Give back the entire listing verbatim.
----- DATA TO EXAMINE
Relaxed structures from a DFT study of CH3NCH2 adsorbed on Al-terminated Al3Ta(110)

They can include metastable forms and reference structures, such as a clean host or a free molecule. Learned potentials proposed many of the starting structures, and made any amorphous part.

A slab (Al66C2H5NTa18), relaxed in rev-vdW-DF2 with the first 48 atoms held:
92
Lattice="10.8783 0 0 -2.7196 12.8247 0 0 0 25" pbc="T T F"
Al 1.36 2.138 6
Al 4.079 2.138 6
Al 6.799 2.138 6
Al 9.518 2.138 6
Al -1.36 6.412 6
Al 1.36 6.412 6
Al 4.079 6.412 6
Al 6.799 6.412 6
Al -1.36 10.687 6
Al 1.36 10.687 6
Al 4.079 10.687 6
Al 6.799 10.687 6
Al 0 0 7.36
Ta 2.72 0 7.36
Al 5.439 0 7.36
Ta 8.159 0 7.36
Ta 0 4.275 7.36
Al 2.72 4.275 7.36
Ta 5.439 4.275 7.36
Al 8.159 4.275 7.36
Al 0 8.55 7.36
Ta 2.72 8.55 7.36
Al 5.439 8.55 7.36
Ta 8.159 8.55 7.36
Al 1.36 2.138 8.72
Al 4.079 2.138 8.72
Al 6.799 2.138 8.72
Al 9.518 2.138 8.72
Al -1.36 6.412 8.72
Al 1.36 6.412 8.72
Al 4.079 6.412 8.72
Al 6.799 6.412 8.72
Al -1.36 10.687 8.72
Al 1.36 10.687 8.72
Al 4.079 10.687 8.72
Al 6.799 10.687 8.72
Ta 0 0 10.079
Al 2.72 0 10.079
Ta 5.439 0 10.079
Al 8.159 0 10.079
Al 0 4.275 10.079
Ta 2.72 4.275 10.079
Al 5.439 4.275 10.079
Ta 8.159 4.275 10.079
Ta 0 8.55 10.079
Al 2.72 8.55 10.079
Ta 5.439 8.55 10.079
Al 8.159 8.55 10.079
Al 1.37 2.128 11.441
Al 4.068 2.13 11.441
Al 6.792 2.14 11.421
Al 9.527 2.139 11.421
Al 1.355 6.419 11.407
Al 4.085 6.422 11.405
Al 6.801 6.417 11.406
Al 9.516 6.413 11.405
Al -1.359 10.694 11.405
Al 1.359 10.694 11.406
Al 4.079 10.689 11.417
Al 6.799 10.689 11.413
Ta -0.005 4.293 12.769
Ta 5.446 4.297 12.769
Ta 2.72 8.531 12.793
Ta 8.159 8.544 12.781
Ta 5.438 12.818 12.782
Al 2.72 4.327 12.889
Ta 0.001 12.8 12.886
Al 5.445 0.011 13.029
Al 10.872 0.014 13.028
Al 8.159 4.277 12.998
Al -0.002 8.525 12.988
Al 5.442 8.553 13.004
Al 6.8 6.413 14.041
Al 9.514 6.411 14.041
Al -1.377 10.635 14.026
Al 1.38 10.632 14.03
Al 1.282 2.248 14.086
Al 6.822 2.152 14.064
Al 9.495 2.152 14.064
Al 4.159 2.25 14.086
Al 1.349 6.409 14.054
Al 4.095 6.411 14.054
Al 4.084 10.684 14.055
Al 6.794 10.687 14.051
C 2.721 0.491 15.258
N 2.72 1.988 15.367
H 1.837 0.086 15.787
H 3.607 0.087 15.787
C 2.719 2.545 16.73
H 2.712 3.645 16.681
H 1.828 2.209 17.286
H 3.618 2.221 17.282

A slab (Al66C2H5NTa18), relaxed in rev-vdW-DF2 with the first 48 atoms held:
92
Lattice="10.8783 0 0 -2.7196 12.8247 0 0 0 25" pbc="T T F"
Al 1.36 2.138 6
Al 4.079 2.138 6
Al 6.799 2.138 6
Al 9.518 2.138 6
Al -1.36 6.412 6
Al 1.36 6.412 6
Al 4.079 6.412 6
Al 6.799 6.412 6
Al -1.36 10.687 6
Al 1.36 10.687 6
Al 4.079 10.687 6
Al 6.799 10.687 6
Al 0 0 7.36
Ta 2.72 0 7.36
Al 5.439 0 7.36
Ta 8.159 0 7.36
Ta 0 4.275 7.36
Al 2.72 4.275 7.36
Ta 5.439 4.275 7.36
Al 8.159 4.275 7.36
Al 0 8.55 7.36
Ta 2.72 8.55 7.36
Al 5.439 8.55 7.36
Ta 8.159 8.55 7.36
Al 1.36 2.138 8.72
Al 4.079 2.138 8.72
Al 6.799 2.138 8.72
Al 9.518 2.138 8.72
Al -1.36 6.412 8.72
Al 1.36 6.412 8.72
Al 4.079 6.412 8.72
Al 6.799 6.412 8.72
Al -1.36 10.687 8.72
Al 1.36 10.687 8.72
Al 4.079 10.687 8.72
Al 6.799 10.687 8.72
Ta 0 0 10.079
Al 2.72 0 10.079
Ta 5.439 0 10.079
Al 8.159 0 10.079
Al 0 4.275 10.079
Ta 2.72 4.275 10.079
Al 5.439 4.275 10.079
Ta 8.159 4.275 10.079
Ta 0 8.55 10.079
Al 2.72 8.55 10.079
Ta 5.439 8.55 10.079
Al 8.159 8.55 10.079
Al 1.365 2.132 11.394
Al 9.515 2.131 11.401
Al 6.795 2.157 11.434
Al -1.355 6.416 11.405
Al 1.366 6.41 11.413
Al 4.084 6.397 11.423
Al 6.796 6.403 11.402
Al -1.369 10.677 11.404
Al 1.355 10.68 11.408
Al 4.074 10.685 11.412
Al 6.793 10.685 11.406
Al 4.086 2.149 11.478
Ta 0.018 4.287 12.771
Ta 2.722 8.546 12.792
Ta 8.154 8.552 12.778
Ta -0.04 12.796 12.757
Ta 5.425 12.815 12.783
Ta 5.481 4.269 12.924
Al 8.204 4.289 12.935
Al 5.412 0.022 12.976
Al 2.73 4.232 13.026
Al 0 8.55 12.999
Al 5.435 8.563 12.99
Al 8.132 12.807 12.984
Al 1.27 2.107 14.012
Al 9.537 2.141 14.031
Al -1.344 6.419 14.043
Al 1.365 6.411 14.049
Al 6.83 6.461 14.022
Al -1.372 10.685 14.038
Al 1.343 10.691 14.046
Al 6.786 10.685 14.045
Al 6.914 2.091 14.071
Al 4.081 6.425 14.069
Al 4.062 10.686 14.052
Al 3.858 1.971 14.181
N 5.95 3.322 15.154
C 4.74 2.725 15.781
H 7.691 4.398 15.784
H 4.11 3.531 16.211
C 6.714 4.065 16.171
H 6.141 4.952 16.503
H 5.018 2.045 16.61
H 6.89 3.422 17.052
----------
## SOLUTION BELOW
Relaxed structures from a DFT study of CH3NCH2 adsorbed on Al-terminated Al3Ta(110)

They can include metastable forms and reference structures, such as a clean host or a free molecule. Learned potentials proposed many of the starting structures, and made any amorphous part.

A slab (Al66C2H5NTa18), relaxed in rev-vdW-DF2 with the first 48 atoms held:
92
Lattice="10.8783 0 0 -2.7196 12.8247 0 0 0 25" pbc="T T F"
Al 1.36 2.138 6
Al 4.079 2.138 6
Al 6.799 2.138 6
Al 9.518 2.138 6
Al -1.36 6.412 6
Al 1.36 6.412 6
Al 4.079 6.412 6
Al 6.799 6.412 6
Al -1.36 10.687 6
Al 1.36 10.687 6
Al 4.079 10.687 6
Al 6.799 10.687 6
Al 0 0 7.36
Ta 2.72 0 7.36
Al 5.439 0 7.36
Ta 8.159 0 7.36
Ta 0 4.275 7.36
Al 2.72 4.275 7.36
Ta 5.439 4.275 7.36
Al 8.159 4.275 7.36
Al 0 8.55 7.36
Ta 2.72 8.55 7.36
Al 5.439 8.55 7.36
Ta 8.159 8.55 7.36
Al 1.36 2.138 8.72
Al 4.079 2.138 8.72
Al 6.799 2.138 8.72
Al 9.518 2.138 8.72
Al -1.36 6.412 8.72
Al 1.36 6.412 8.72
Al 4.079 6.412 8.72
Al 6.799 6.412 8.72
Al -1.36 10.687 8.72
Al 1.36 10.687 8.72
Al 4.079 10.687 8.72
Al 6.799 10.687 8.72
Ta 0 0 10.079
Al 2.72 0 10.079
Ta 5.439 0 10.079
Al 8.159 0 10.079
Al 0 4.275 10.079
Ta 2.72 4.275 10.079
Al 5.439 4.275 10.079
Ta 8.159 4.275 10.079
Ta 0 8.55 10.079
Al 2.72 8.55 10.079
Ta 5.439 8.55 10.079
Al 8.159 8.55 10.079
Al 1.37 2.128 11.441
Al 4.068 2.13 11.441
Al 6.792 2.14 11.421
Al 9.527 2.139 11.421
Al 1.355 6.419 11.407
Al 4.085 6.422 11.405
Al 6.801 6.417 11.406
Al 9.516 6.413 11.405
Al -1.359 10.694 11.405
Al 1.359 10.694 11.406
Al 4.079 10.689 11.417
Al 6.799 10.689 11.413
Ta -0.005 4.293 12.769
Ta 5.446 4.297 12.769
Ta 2.72 8.531 12.793
Ta 8.159 8.544 12.781
Ta 5.438 12.818 12.782
Al 2.72 4.327 12.889
Ta 0.001 12.8 12.886
Al 5.445 0.011 13.029
Al 10.872 0.014 13.028
Al 8.159 4.277 12.998
Al -0.002 8.525 12.988
Al 5.442 8.553 13.004
Al 6.8 6.413 14.041
Al 9.514 6.411 14.041
Al -1.377 10.635 14.026
Al 1.38 10.632 14.03
Al 1.282 2.248 14.086
Al 6.822 2.152 14.064
Al 9.495 2.152 14.064
Al 4.159 2.25 14.086
Al 1.349 6.409 14.054
Al 4.095 6.411 14.054
Al 4.084 10.684 14.055
Al 6.794 10.687 14.051
C 2.721 0.491 15.258
N 2.72 1.988 15.367
H 1.837 0.086 15.787
H 3.607 0.087 15.787
C 2.719 2.545 16.73
H 2.712 3.645 16.681
H 1.828 2.209 17.286
H 3.618 2.221 17.282

A slab (Al66C2H5NTa18), relaxed in rev-vdW-DF2 with the first 48 atoms held:
92
Lattice="10.8783 0 0 -2.7196 12.8247 0 0 0 25" pbc="T T F"
Al 1.36 2.138 6
Al 4.079 2.138 6
Al 6.799 2.138 6
Al 9.518 2.138 6
Al -1.36 6.412 6
Al 1.36 6.412 6
Al 4.079 6.412 6
Al 6.799 6.412 6
Al -1.36 10.687 6
Al 1.36 10.687 6
Al 4.079 10.687 6
Al 6.799 10.687 6
Al 0 0 7.36
Ta 2.72 0 7.36
Al 5.439 0 7.36
Ta 8.159 0 7.36
Ta 0 4.275 7.36
Al 2.72 4.275 7.36
Ta 5.439 4.275 7.36
Al 8.159 4.275 7.36
Al 0 8.55 7.36
Ta 2.72 8.55 7.36
Al 5.439 8.55 7.36
Ta 8.159 8.55 7.36
Al 1.36 2.138 8.72
Al 4.079 2.138 8.72
Al 6.799 2.138 8.72
Al 9.518 2.138 8.72
Al -1.36 6.412 8.72
Al 1.36 6.412 8.72
Al 4.079 6.412 8.72
Al 6.799 6.412 8.72
Al -1.36 10.687 8.72
Al 1.36 10.687 8.72
Al 4.079 10.687 8.72
Al 6.799 10.687 8.72
Ta 0 0 10.079
Al 2.72 0 10.079
Ta 5.439 0 10.079
Al 8.159 0 10.079
Al 0 4.275 10.079
Ta 2.72 4.275 10.079
Al 5.439 4.275 10.079
Ta 8.159 4.275 10.079
Ta 0 8.55 10.079
Al 2.72 8.55 10.079
Ta 5.439 8.55 10.079
Al 8.159 8.55 10.079
Al 1.365 2.132 11.394
Al 9.515 2.131 11.401
Al 6.795 2.157 11.434
Al -1.355 6.416 11.405
Al 1.366 6.41 11.413
Al 4.084 6.397 11.423
Al 6.796 6.403 11.402
Al -1.369 10.677 11.404
Al 1.355 10.68 11.408
Al 4.074 10.685 11.412
Al 6.793 10.685 11.406
Al 4.086 2.149 11.478
Ta 0.018 4.287 12.771
Ta 2.722 8.546 12.792
Ta 8.154 8.552 12.778
Ta -0.04 12.796 12.757
Ta 5.425 12.815 12.783
Ta 5.481 4.269 12.924
Al 8.204 4.289 12.935
Al 5.412 0.022 12.976
Al 2.73 4.232 13.026
Al 0 8.55 12.999
Al 5.435 8.563 12.99
Al 8.132 12.807 12.984
Al 1.27 2.107 14.012
Al 9.537 2.141 14.031
Al -1.344 6.419 14.043
Al 1.365 6.411 14.049
Al 6.83 6.461 14.022
Al -1.372 10.685 14.038
Al 1.343 10.691 14.046
Al 6.786 10.685 14.045
Al 6.914 2.091 14.071
Al 4.081 6.425 14.069
Al 4.062 10.686 14.052
Al 3.858 1.971 14.181
N 5.95 3.322 15.154
C 4.74 2.725 15.781
H 7.691 4.398 15.784
H 4.11 3.531 16.211
C 6.714 4.065 16.171
H 6.141 4.952 16.503
H 5.018 2.045 16.61
H 6.89 3.422 17.052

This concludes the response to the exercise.